§ Work item: Print exactly the lines below between the line holding "ML-DFT (r2SCAN) run on Ti3Fe4Co2P12" and the line holding "ML-r2SCAN+U run on", inclusive, and nothing more.

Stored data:

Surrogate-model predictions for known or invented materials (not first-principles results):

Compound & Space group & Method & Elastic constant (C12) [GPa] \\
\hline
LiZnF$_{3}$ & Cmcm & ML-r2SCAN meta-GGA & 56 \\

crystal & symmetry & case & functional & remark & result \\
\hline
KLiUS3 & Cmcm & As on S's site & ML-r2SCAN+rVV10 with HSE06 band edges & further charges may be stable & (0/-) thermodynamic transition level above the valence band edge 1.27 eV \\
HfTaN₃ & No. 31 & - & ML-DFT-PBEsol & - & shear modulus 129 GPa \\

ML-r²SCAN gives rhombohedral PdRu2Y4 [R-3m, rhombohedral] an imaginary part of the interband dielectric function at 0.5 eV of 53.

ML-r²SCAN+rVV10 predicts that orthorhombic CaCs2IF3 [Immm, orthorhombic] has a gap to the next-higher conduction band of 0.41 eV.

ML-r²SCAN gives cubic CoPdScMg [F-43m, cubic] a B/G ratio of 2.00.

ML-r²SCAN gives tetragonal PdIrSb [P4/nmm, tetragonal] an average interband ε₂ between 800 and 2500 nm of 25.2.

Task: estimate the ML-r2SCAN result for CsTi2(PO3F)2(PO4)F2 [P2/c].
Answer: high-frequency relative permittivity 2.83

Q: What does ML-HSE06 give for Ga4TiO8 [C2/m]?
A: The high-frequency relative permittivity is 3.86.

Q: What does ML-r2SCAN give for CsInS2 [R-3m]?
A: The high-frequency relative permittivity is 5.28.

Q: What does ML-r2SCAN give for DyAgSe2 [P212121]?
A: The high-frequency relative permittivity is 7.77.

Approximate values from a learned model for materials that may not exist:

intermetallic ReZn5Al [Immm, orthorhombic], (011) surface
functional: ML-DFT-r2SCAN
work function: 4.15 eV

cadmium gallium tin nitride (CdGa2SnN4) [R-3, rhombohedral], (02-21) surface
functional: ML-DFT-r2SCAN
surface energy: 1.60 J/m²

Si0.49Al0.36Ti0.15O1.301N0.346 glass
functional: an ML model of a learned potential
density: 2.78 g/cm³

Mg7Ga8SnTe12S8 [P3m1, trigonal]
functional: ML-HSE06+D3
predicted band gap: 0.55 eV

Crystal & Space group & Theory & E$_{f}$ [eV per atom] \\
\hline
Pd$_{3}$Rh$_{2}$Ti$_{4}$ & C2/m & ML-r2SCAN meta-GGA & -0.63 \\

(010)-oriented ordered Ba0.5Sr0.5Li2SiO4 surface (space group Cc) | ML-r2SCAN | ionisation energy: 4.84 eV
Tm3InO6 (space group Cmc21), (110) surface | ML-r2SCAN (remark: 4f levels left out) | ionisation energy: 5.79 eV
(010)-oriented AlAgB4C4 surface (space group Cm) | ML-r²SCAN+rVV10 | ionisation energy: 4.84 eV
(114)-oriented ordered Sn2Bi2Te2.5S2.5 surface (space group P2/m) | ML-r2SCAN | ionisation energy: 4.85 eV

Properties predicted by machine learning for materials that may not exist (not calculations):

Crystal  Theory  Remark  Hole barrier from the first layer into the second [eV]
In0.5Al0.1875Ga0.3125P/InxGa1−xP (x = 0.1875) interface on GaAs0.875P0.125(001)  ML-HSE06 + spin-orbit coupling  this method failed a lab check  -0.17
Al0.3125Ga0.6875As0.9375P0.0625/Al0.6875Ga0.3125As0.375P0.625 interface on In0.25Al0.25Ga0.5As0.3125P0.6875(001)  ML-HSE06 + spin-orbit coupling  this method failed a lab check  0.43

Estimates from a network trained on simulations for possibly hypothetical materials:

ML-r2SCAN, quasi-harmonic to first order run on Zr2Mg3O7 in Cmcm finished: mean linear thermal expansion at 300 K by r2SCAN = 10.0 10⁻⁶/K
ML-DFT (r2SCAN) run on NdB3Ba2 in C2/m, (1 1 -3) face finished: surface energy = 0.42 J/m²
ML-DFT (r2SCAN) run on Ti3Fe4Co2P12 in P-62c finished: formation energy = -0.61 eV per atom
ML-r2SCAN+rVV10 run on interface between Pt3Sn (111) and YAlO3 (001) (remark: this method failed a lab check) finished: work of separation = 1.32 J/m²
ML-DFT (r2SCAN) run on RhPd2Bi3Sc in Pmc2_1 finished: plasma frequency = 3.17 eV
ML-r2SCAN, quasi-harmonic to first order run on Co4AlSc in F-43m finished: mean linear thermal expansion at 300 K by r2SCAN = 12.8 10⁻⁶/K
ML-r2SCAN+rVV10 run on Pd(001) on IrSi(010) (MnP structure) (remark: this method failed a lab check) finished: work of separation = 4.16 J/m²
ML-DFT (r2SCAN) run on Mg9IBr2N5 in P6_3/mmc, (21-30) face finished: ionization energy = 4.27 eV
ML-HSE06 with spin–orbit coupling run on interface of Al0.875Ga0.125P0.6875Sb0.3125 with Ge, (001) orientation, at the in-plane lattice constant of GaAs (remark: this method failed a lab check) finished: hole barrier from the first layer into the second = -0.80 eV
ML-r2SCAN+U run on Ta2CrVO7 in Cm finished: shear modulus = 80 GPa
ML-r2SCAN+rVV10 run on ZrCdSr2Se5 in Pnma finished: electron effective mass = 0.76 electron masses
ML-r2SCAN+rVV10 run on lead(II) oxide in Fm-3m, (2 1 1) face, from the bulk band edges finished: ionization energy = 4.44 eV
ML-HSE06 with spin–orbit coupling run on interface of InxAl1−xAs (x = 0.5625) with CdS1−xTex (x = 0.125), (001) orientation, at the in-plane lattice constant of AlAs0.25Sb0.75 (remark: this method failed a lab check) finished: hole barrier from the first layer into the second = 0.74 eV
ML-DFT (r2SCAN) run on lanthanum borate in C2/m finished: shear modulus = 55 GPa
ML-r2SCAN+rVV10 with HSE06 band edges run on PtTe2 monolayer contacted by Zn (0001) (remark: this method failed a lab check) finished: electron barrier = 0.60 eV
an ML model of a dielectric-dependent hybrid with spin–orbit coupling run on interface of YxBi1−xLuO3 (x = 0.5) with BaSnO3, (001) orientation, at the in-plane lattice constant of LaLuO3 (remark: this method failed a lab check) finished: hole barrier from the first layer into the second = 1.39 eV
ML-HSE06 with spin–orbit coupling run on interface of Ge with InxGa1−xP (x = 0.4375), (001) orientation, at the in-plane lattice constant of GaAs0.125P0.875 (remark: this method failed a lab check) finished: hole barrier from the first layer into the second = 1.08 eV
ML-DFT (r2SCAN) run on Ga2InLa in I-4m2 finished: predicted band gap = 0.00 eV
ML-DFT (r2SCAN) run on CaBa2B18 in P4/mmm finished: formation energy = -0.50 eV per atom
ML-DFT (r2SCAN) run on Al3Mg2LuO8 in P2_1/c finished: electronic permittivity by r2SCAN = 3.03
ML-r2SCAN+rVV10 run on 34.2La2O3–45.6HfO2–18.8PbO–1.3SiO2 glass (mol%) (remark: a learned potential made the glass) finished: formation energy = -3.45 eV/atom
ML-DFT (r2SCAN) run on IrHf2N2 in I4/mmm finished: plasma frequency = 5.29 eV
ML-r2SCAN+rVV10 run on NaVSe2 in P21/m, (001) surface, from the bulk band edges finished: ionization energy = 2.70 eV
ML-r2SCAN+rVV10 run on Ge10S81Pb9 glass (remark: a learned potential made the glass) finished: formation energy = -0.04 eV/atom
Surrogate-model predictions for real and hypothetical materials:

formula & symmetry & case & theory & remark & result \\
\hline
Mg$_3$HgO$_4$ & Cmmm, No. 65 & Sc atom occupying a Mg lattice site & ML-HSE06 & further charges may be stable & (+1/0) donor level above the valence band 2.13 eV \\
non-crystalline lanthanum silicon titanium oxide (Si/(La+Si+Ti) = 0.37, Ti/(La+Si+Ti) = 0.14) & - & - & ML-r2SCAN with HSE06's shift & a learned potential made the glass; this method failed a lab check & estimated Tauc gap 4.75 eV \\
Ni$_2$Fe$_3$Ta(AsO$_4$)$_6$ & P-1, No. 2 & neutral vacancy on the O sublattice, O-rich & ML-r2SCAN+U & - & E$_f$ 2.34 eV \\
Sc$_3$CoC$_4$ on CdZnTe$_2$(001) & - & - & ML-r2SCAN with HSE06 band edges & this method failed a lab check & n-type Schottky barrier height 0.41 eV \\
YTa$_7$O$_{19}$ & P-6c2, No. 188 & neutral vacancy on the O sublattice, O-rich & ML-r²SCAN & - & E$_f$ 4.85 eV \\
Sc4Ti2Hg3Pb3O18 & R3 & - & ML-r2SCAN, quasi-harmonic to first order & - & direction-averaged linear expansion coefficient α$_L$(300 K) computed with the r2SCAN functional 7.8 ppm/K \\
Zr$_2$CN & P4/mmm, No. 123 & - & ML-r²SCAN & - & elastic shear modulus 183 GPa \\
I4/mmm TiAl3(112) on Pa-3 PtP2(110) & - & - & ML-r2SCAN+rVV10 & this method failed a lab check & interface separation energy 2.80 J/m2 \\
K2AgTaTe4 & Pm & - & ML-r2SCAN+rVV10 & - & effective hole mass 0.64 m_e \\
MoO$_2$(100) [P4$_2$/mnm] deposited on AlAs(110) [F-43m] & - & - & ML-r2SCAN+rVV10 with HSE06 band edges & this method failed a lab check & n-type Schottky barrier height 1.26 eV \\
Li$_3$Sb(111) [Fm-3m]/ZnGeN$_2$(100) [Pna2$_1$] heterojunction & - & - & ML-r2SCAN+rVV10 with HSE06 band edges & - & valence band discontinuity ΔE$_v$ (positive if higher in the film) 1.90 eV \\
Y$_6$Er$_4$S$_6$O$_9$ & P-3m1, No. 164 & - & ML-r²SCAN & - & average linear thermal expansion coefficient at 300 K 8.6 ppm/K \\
* * *
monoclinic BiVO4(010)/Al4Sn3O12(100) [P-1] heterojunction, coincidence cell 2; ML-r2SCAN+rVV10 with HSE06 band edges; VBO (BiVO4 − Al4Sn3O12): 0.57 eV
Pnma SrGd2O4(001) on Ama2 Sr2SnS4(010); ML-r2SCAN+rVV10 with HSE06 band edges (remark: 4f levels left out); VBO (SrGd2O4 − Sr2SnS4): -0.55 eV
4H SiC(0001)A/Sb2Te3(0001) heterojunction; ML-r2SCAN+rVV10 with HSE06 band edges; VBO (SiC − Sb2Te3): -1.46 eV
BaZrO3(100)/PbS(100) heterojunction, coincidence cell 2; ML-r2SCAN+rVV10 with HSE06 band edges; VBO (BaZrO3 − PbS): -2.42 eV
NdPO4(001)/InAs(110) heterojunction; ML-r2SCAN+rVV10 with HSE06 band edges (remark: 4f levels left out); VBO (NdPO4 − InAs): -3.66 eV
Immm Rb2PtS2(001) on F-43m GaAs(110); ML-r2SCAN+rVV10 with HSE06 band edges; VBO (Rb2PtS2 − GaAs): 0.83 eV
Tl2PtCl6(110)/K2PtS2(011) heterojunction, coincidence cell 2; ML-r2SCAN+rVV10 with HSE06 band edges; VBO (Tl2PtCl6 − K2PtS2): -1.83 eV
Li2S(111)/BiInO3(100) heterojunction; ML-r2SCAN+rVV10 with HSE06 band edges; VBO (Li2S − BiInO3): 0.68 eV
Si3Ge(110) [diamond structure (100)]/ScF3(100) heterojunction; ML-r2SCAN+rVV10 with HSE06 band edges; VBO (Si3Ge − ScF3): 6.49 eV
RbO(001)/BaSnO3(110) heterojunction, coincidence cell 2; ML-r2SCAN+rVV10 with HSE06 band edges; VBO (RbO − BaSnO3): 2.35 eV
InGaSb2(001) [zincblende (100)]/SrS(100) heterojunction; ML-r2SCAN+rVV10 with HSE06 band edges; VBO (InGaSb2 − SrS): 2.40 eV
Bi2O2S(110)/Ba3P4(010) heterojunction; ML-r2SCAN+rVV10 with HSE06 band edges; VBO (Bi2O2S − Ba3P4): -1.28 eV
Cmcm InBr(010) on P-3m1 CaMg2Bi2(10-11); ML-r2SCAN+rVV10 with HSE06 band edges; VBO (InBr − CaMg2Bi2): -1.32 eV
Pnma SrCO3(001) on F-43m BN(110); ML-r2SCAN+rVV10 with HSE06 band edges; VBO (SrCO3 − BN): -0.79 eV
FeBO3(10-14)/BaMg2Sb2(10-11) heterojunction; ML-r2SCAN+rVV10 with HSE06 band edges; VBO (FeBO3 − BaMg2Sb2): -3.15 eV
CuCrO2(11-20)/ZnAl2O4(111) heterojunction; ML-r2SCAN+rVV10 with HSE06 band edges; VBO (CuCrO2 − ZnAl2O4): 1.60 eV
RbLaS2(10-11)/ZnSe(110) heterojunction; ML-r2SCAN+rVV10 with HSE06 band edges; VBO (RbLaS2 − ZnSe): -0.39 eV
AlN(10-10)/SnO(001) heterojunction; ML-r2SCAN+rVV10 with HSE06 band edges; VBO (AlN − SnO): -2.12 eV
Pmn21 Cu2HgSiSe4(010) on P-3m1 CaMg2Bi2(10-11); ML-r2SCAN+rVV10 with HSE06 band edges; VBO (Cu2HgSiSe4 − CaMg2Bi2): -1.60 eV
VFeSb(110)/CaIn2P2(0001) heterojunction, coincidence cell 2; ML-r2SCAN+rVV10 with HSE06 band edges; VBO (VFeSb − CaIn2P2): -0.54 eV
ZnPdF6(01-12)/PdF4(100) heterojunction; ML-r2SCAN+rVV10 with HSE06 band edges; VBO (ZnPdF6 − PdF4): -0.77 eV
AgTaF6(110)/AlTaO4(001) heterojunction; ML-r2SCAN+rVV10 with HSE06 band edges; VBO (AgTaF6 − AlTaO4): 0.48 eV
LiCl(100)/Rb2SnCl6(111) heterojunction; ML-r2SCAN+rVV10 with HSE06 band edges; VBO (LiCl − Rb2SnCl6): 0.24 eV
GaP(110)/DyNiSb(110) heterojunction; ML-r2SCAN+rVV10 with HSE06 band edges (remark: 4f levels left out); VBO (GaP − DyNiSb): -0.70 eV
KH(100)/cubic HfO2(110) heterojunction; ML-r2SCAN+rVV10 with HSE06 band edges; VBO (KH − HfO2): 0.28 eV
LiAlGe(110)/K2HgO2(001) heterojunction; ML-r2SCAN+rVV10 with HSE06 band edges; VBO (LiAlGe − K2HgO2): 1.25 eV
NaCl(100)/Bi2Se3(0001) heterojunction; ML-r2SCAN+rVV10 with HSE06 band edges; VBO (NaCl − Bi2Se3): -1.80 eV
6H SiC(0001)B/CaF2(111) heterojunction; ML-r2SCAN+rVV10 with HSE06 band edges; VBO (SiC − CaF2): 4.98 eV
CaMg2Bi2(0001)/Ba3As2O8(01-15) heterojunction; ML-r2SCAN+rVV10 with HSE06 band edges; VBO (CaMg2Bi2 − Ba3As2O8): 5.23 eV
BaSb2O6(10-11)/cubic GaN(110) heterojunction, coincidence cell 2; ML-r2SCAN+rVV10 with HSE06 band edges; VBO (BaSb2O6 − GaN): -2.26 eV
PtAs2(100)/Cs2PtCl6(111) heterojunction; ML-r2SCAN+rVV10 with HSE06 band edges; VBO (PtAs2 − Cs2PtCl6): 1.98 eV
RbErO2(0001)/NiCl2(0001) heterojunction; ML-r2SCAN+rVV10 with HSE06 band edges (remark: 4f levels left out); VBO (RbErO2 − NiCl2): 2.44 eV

§ Written answer:
ML-DFT (r2SCAN) run on Ti3Fe4Co2P12 in P-62c finished: formation energy = -0.61 eV per atom
ML-r2SCAN+rVV10 run on interface between Pt3Sn (111) and YAlO3 (001) (remark: this method failed a lab check) finished: work of separation = 1.32 J/m²
ML-DFT (r2SCAN) run on RhPd2Bi3Sc in Pmc2_1 finished: plasma frequency = 3.17 eV
ML-r2SCAN, quasi-harmonic to first order run on Co4AlSc in F-43m finished: mean linear thermal expansion at 300 K by r2SCAN = 12.8 10⁻⁶/K
ML-r2SCAN+rVV10 run on Pd(001) on IrSi(010) (MnP structure) (remark: this method failed a lab check) finished: work of separation = 4.16 J/m²
ML-DFT (r2SCAN) run on Mg9IBr2N5 in P6_3/mmc, (21-30) face finished: ionization energy = 4.27 eV
ML-HSE06 with spin–orbit coupling run on interface of Al0.875Ga0.125P0.6875Sb0.3125 with Ge, (001) orientation, at the in-plane lattice constant of GaAs (remark: this method failed a lab check) finished: hole barrier from the first layer into the second = -0.80 eV
ML-r2SCAN+U run on Ta2CrVO7 in Cm finished: shear modulus = 80 GPa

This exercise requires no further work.